▶ [Task directions] Search the entries below for "benzotriazole" and copy each matching line.

▶ [Source material]
- Opening Delimiter -

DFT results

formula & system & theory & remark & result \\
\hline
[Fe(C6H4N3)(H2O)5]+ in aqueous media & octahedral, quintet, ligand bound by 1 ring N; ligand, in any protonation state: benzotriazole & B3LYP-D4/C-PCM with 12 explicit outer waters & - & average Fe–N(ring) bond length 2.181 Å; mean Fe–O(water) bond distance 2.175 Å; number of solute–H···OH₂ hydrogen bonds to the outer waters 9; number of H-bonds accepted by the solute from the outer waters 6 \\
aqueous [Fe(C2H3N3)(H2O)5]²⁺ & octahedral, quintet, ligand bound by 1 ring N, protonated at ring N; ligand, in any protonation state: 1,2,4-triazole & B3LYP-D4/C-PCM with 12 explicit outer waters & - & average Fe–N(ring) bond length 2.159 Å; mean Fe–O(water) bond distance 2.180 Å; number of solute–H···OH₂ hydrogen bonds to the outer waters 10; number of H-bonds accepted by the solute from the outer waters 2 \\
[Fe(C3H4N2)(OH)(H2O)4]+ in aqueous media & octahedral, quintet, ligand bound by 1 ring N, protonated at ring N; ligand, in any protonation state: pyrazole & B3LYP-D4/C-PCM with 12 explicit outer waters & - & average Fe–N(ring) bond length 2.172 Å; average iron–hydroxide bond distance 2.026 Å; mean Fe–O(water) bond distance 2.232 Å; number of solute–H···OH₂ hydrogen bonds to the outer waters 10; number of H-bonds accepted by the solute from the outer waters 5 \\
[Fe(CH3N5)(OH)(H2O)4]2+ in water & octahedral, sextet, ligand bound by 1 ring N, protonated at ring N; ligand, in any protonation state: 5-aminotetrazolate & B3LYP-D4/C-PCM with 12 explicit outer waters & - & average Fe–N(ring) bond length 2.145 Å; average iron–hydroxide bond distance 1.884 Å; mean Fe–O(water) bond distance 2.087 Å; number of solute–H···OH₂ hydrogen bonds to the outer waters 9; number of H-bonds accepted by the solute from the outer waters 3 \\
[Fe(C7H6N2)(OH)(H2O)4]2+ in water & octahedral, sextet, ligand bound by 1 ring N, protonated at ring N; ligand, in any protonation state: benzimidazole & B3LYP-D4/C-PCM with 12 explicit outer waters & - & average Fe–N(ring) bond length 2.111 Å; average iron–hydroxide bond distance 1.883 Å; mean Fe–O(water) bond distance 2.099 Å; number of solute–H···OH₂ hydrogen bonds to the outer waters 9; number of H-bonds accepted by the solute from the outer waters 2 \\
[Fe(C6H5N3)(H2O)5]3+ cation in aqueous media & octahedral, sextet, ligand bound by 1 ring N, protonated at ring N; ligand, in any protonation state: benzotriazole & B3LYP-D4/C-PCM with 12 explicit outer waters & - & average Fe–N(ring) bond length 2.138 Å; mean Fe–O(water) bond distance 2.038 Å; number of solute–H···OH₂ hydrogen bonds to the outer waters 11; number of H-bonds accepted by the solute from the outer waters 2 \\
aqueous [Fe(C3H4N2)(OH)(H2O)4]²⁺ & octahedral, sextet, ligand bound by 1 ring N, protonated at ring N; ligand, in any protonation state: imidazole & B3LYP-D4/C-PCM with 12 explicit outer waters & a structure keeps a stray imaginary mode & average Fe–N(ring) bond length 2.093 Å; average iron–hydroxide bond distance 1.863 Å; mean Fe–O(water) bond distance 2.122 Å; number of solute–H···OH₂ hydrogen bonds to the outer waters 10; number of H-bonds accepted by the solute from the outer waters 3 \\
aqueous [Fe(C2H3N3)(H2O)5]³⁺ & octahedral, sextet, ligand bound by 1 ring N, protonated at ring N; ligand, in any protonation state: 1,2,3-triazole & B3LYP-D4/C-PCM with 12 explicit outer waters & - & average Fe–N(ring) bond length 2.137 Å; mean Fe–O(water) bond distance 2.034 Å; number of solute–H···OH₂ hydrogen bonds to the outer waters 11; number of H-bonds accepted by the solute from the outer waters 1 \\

- Closing Delimiter -
- Opening Delimiter -

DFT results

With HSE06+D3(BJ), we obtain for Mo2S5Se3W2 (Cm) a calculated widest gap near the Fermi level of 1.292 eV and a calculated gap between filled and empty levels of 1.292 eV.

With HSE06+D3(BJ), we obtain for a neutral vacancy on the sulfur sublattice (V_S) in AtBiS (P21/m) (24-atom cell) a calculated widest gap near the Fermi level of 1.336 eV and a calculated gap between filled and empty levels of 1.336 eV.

- Closing Delimiter -

▶ [Answer to this exercise]
[Fe(C6H4N3)(H2O)5]+ in aqueous media & octahedral, quintet, ligand bound by 1 ring N; ligand, in any protonation state: benzotriazole & B3LYP-D4/C-PCM with 12 explicit outer waters & - & average Fe–N(ring) bond length 2.181 Å; mean Fe–O(water) bond distance 2.175 Å; number of solute–H···OH₂ hydrogen bonds to the outer waters 9; number of H-bonds accepted by the solute from the outer waters 6 \\
[Fe(C6H5N3)(H2O)5]3+ cation in aqueous media & octahedral, sextet, ligand bound by 1 ring N, protonated at ring N; ligand, in any protonation state: benzotriazole & B3LYP-D4/C-PCM with 12 explicit outer waters & - & average Fe–N(ring) bond length 2.138 Å; mean Fe–O(water) bond distance 2.038 Å; number of solute–H···OH₂ hydrogen bonds to the outer waters 11; number of H-bonds accepted by the solute from the outer waters 2 \\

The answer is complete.